#### [Work required]
Reproduce word for word the lines between those holding "functional | result |" and "bands 1.43 eV |", inclusive, and nothing else from the data below.

----- Given entries

Computed values

| formula | space group | case | functional | result |
|---|---|---|---|---|
| ScFe2Ir4Zn | P4/mmm | (112) surface plane | r2SCAN | WF 4.60 eV |
| Hf2TcPd | Fm-3m | - | PBEsol+DMFT at 600 K with a fixed double counting | relative DMFT spectral weight of the magnetic ions at the poorer gap edge (taken as 0 for no gap or a gap set by a wide band) 0.00 % |
| ScPtGe2As5 | P-1 | - | r2SCAN+rVV10 | mean atomic volume 21.7 Å^3/atom |
| NaGdCr4S8 | Pmn2_1 | - | HSE06 | calculated minimum vertical gap between the valence and conduction bands 1.43 eV |
| OsSb2O6 | C2/c | - | HSE06 | mean atomic volume 12.8 Å^3/atom |
| Nb4BeSi | P4/mcc | (111) surface plane | r2SCAN | surface energy 2.75 J/m^2 |
| YPt5Al2 | I4/mmm | - | r2SCAN | volumetric mass density 14.70 g/cm3; energy relative to competing phases -43 meV per atom; atomisation energy per atom 6.10 eV atom⁻¹; total density of states (TDOS) at E_F 0.19 per eV per atom |
| LaCr2B3 | P-3m1 | - | r2SCAN | maximum local magnetic moment 2.94 μ_B; volume magnetization μ_0M 0.00 T; energy of the lowest non-ferromagnetic order relative to the ferromagnetic state -415.9 meV per magnetic atom |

crystal, space group, case, method, remark, surface energy γ [J/m2]
BaCu2SnS4, P3_121, (11-20) facet, r2SCAN+rVV10, may be polar, 0.69
Pd3Pb2Sb, P6_3/mmc, (11-20) facet, r2SCAN+rVV10, -, 1.08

----------

#### [Task answer]
| formula | space group | case | functional | result |
|---|---|---|---|---|
| ScFe2Ir4Zn | P4/mmm | (112) surface plane | r2SCAN | WF 4.60 eV |
| Hf2TcPd | Fm-3m | - | PBEsol+DMFT at 600 K with a fixed double counting | relative DMFT spectral weight of the magnetic ions at the poorer gap edge (taken as 0 for no gap or a gap set by a wide band) 0.00 % |
| ScPtGe2As5 | P-1 | - | r2SCAN+rVV10 | mean atomic volume 21.7 Å^3/atom |
| NaGdCr4S8 | Pmn2_1 | - | HSE06 | calculated minimum vertical gap between the valence and conduction bands 1.43 eV |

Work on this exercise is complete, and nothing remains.